#### Requirement:
Will you give every entry again exactly as it stands?

#### Data records:
BEGIN

Simulation summary

| Formula | Symmetry | Case | Functional | Remark | Result |
|---|---|---|---|---|---|
| FeNi6Zn | P4/mmm | neutral Ni vacancy (next to 4 Fe and 8 Ni), 32-atom cell | PBEsol | - | mean radial shift ⟨Δr⟩ of the defect's first neighbours (negative if inward) -0.034 Å; displacement d_max of the most displaced host atom 0.034 Å |
| (010)-oriented orthorhombic PbCd3Se2Te2 surface | Amm2 | thickness t = 15.1 Å | HSEsol | - | calculated energy gap 2.0 eV |
| (110)-oriented cubic RuPdAs surface | F-43m | thickness t = 8.1 Å | PET-MAD-S 1.6 (machine-learned potential) | - | surface energy γ 1.6 J/m2 |
| hexagonal WSe2 (tungsten diselenide) | P-6m2 | V_W[0] defect (site 3 of 3), 36-site supercell, μ_Se at the Se-rich limit | MACE-MPA-0 (machine-learned potential) | doubtful: it includes the strain energy of another functional's geometry | energy of formation 1.2 eV |
| orthorhombic SrLaAg10 | Pmmm | La_i[0] defect, pure-element reservoirs, 24-atom supercell | PBEsol | - | energy of formation 1.3 eV |
| KLiCu2Br4 | I222 | Mg substituting for Li, 1 in 4 | PBEsol+D3 | - | calculated maximum gap around the Fermi energy 1.444 eV; calculated highest occupied to lowest unoccupied eigenvalue gap 0.000 eV |
| orthorhombic CrSCl (chromium sulfide chloride) | Pmmn | sheet, 1L nanosheet | LDA+U | - | valence band maximum below the vacuum level 6.9 eV |
| rhombohedral Y4Pd2Ag | R-3m | In_Pd defect, 1 out of 8 | r2SCAN | - | substitution energy E_sub 0.5 eV |
| (001)-oriented orthorhombic NbAu2 surface | Cmcm | thickness t = 12.0 Å | rev-vdW-DF2 | - | calculated energy gap 0.0 eV |
| trigonal CuGa4 | P3_121 | - | LDA | doubtful: it includes the strain energy of another functional's geometry | ΔEf 0.0 eV/atom |
| monoclinic Zr6C3N2 | C2/m | V_C[0] defect (site 1 of 2), pure-element reservoirs, 33-atom supercell | OFR2 | doubtful: it includes the strain energy of another functional's geometry | energy of formation 2.9 eV |
| orthorhombic CsRbIrClBr5 | Imm2 | - | LDA | doubtful: the smearing may have much effect on the result | largest atomic spin magnetic moment 0.000 μ_B |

END

#### Your solution:
Simulation summary

| Formula | Symmetry | Case | Functional | Remark | Result |
|---|---|---|---|---|---|
| FeNi6Zn | P4/mmm | neutral Ni vacancy (next to 4 Fe and 8 Ni), 32-atom cell | PBEsol | - | mean radial shift ⟨Δr⟩ of the defect's first neighbours (negative if inward) -0.034 Å; displacement d_max of the most displaced host atom 0.034 Å |
| (010)-oriented orthorhombic PbCd3Se2Te2 surface | Amm2 | thickness t = 15.1 Å | HSEsol | - | calculated energy gap 2.0 eV |
| (110)-oriented cubic RuPdAs surface | F-43m | thickness t = 8.1 Å | PET-MAD-S 1.6 (machine-learned potential) | - | surface energy γ 1.6 J/m2 |
| hexagonal WSe2 (tungsten diselenide) | P-6m2 | V_W[0] defect (site 3 of 3), 36-site supercell, μ_Se at the Se-rich limit | MACE-MPA-0 (machine-learned potential) | doubtful: it includes the strain energy of another functional's geometry | energy of formation 1.2 eV |
| orthorhombic SrLaAg10 | Pmmm | La_i[0] defect, pure-element reservoirs, 24-atom supercell | PBEsol | - | energy of formation 1.3 eV |
| KLiCu2Br4 | I222 | Mg substituting for Li, 1 in 4 | PBEsol+D3 | - | calculated maximum gap around the Fermi energy 1.444 eV; calculated highest occupied to lowest unoccupied eigenvalue gap 0.000 eV |
| orthorhombic CrSCl (chromium sulfide chloride) | Pmmn | sheet, 1L nanosheet | LDA+U | - | valence band maximum below the vacuum level 6.9 eV |
| rhombohedral Y4Pd2Ag | R-3m | In_Pd defect, 1 out of 8 | r2SCAN | - | substitution energy E_sub 0.5 eV |
| (001)-oriented orthorhombic NbAu2 surface | Cmcm | thickness t = 12.0 Å | rev-vdW-DF2 | - | calculated energy gap 0.0 eV |
| trigonal CuGa4 | P3_121 | - | LDA | doubtful: it includes the strain energy of another functional's geometry | ΔEf 0.0 eV/atom |
| monoclinic Zr6C3N2 | C2/m | V_C[0] defect (site 1 of 2), pure-element reservoirs, 33-atom supercell | OFR2 | doubtful: it includes the strain energy of another functional's geometry | energy of formation 2.9 eV |
| orthorhombic CsRbIrClBr5 | Imm2 | - | LDA | doubtful: the smearing may have much effect on the result | largest atomic spin magnetic moment 0.000 μ_B |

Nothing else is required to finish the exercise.